▶ [Task goal] In the entries that follow, the lines from the one with "SnBaBr4 = -1.65, 34, 144, 0.40, 28" through the one with "Sr2ClF3 = -3.91, 17.6, 338, 2.7, 23" are the ones to write out, exactly and with both ends included. Nothing else should appear.
Information provided START
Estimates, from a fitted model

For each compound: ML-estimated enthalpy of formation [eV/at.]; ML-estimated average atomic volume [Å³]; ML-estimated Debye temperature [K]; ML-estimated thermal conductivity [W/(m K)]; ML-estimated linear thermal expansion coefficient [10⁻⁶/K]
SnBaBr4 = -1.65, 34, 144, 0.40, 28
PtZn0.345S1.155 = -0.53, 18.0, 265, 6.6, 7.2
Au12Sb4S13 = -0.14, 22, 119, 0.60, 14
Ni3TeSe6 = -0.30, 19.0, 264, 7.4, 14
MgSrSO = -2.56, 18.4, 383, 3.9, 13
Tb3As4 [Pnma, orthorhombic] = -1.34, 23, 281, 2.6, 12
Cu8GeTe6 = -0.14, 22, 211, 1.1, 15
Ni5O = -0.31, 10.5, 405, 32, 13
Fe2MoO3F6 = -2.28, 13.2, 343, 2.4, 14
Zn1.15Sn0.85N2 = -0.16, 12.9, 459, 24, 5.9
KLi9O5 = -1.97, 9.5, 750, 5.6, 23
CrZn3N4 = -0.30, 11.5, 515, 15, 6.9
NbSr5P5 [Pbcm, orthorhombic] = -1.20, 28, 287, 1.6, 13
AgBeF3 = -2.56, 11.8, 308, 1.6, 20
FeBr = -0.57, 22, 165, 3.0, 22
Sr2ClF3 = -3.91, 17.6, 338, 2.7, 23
Information provided END
Information provided START
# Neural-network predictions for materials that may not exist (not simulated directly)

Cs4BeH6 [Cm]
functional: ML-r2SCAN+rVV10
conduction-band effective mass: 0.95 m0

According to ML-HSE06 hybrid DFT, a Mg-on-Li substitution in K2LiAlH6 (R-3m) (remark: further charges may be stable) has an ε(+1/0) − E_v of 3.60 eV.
Information provided END
▶ [Answer for this exercise]
SnBaBr4 = -1.65, 34, 144, 0.40, 28
PtZn0.345S1.155 = -0.53, 18.0, 265, 6.6, 7.2
Au12Sb4S13 = -0.14, 22, 119, 0.60, 14
Ni3TeSe6 = -0.30, 19.0, 264, 7.4, 14
MgSrSO = -2.56, 18.4, 383, 3.9, 13
Tb3As4 [Pnma, orthorhombic] = -1.34, 23, 281, 2.6, 12
Cu8GeTe6 = -0.14, 22, 211, 1.1, 15
Ni5O = -0.31, 10.5, 405, 32, 13
Fe2MoO3F6 = -2.28, 13.2, 343, 2.4, 14
Zn1.15Sn0.85N2 = -0.16, 12.9, 459, 24, 5.9
KLi9O5 = -1.97, 9.5, 750, 5.6, 23
CrZn3N4 = -0.30, 11.5, 515, 15, 6.9
NbSr5P5 [Pbcm, orthorhombic] = -1.20, 28, 287, 1.6, 13
AgBeF3 = -2.56, 11.8, 308, 1.6, 20
FeBr = -0.57, 22, 165, 3.0, 22
Sr2ClF3 = -3.91, 17.6, 338, 2.7, 23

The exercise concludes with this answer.